■ Task description
Word for word, transcribe all of the records.

■ Provided information
Computed values

With DFT (PBEsol), we obtain for W3MoO12 in P4mm (at 4 GPa) (remark: doubtful) an electron effective mass of 0.22 m_e.
With DFT-LDA, we obtain for hexagonal Na3Sb an electron effective mass of 0.07 m_e.
Calculations on BaO (barium oxide) in #129 (lattice fixed to that of PbO) with PBE+D3(BJ) yield an electron effective mass of 0.46 m_e. In the lab, unstrained BaO (phase not stated) shows an electron mass of 0.59 m_e (600 K, Hall mobility).
With DFT (PBEsol), we obtain for GaAlO3 (gallium aluminum oxide) in #161 (at p = 10 GPa) an electron effective mass of 0.35 m_e.
With DFT (PBEsol), we obtain for ordered AlP0.375As0.625 in #6 an electron effective mass of 0.31 m_e.
With rev-vdW-DF2, we obtain for PbSnBr2I2 in #160 an electron effective mass of 0.36 m_e.
Calculations on KAg3Li4S4 (potassium silver lithium sulfide) in #215 with DFT (PBE) yield an electron effective mass of 0.20 m_e.
With DFT-LDA, we obtain for NaLaTi2O6 (sodium lanthanum titanium oxide) in #25 (remark: doubtful) an electron effective mass of 0.58 m_e.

■ Solution to this problem
Computed values

With DFT (PBEsol), we obtain for W3MoO12 in P4mm (at 4 GPa) (remark: doubtful) an electron effective mass of 0.22 m_e.
With DFT-LDA, we obtain for hexagonal Na3Sb an electron effective mass of 0.07 m_e.
Calculations on BaO (barium oxide) in #129 (lattice fixed to that of PbO) with PBE+D3(BJ) yield an electron effective mass of 0.46 m_e. In the lab, unstrained BaO (phase not stated) shows an electron mass of 0.59 m_e (600 K, Hall mobility).
With DFT (PBEsol), we obtain for GaAlO3 (gallium aluminum oxide) in #161 (at p = 10 GPa) an electron effective mass of 0.35 m_e.
With DFT (PBEsol), we obtain for ordered AlP0.375As0.625 in #6 an electron effective mass of 0.31 m_e.
With rev-vdW-DF2, we obtain for PbSnBr2I2 in #160 an electron effective mass of 0.36 m_e.
Calculations on KAg3Li4S4 (potassium silver lithium sulfide) in #215 with DFT (PBE) yield an electron effective mass of 0.20 m_e.
With DFT-LDA, we obtain for NaLaTi2O6 (sodium lanthanum titanium oxide) in #25 (remark: doubtful) an electron effective mass of 0.58 m_e.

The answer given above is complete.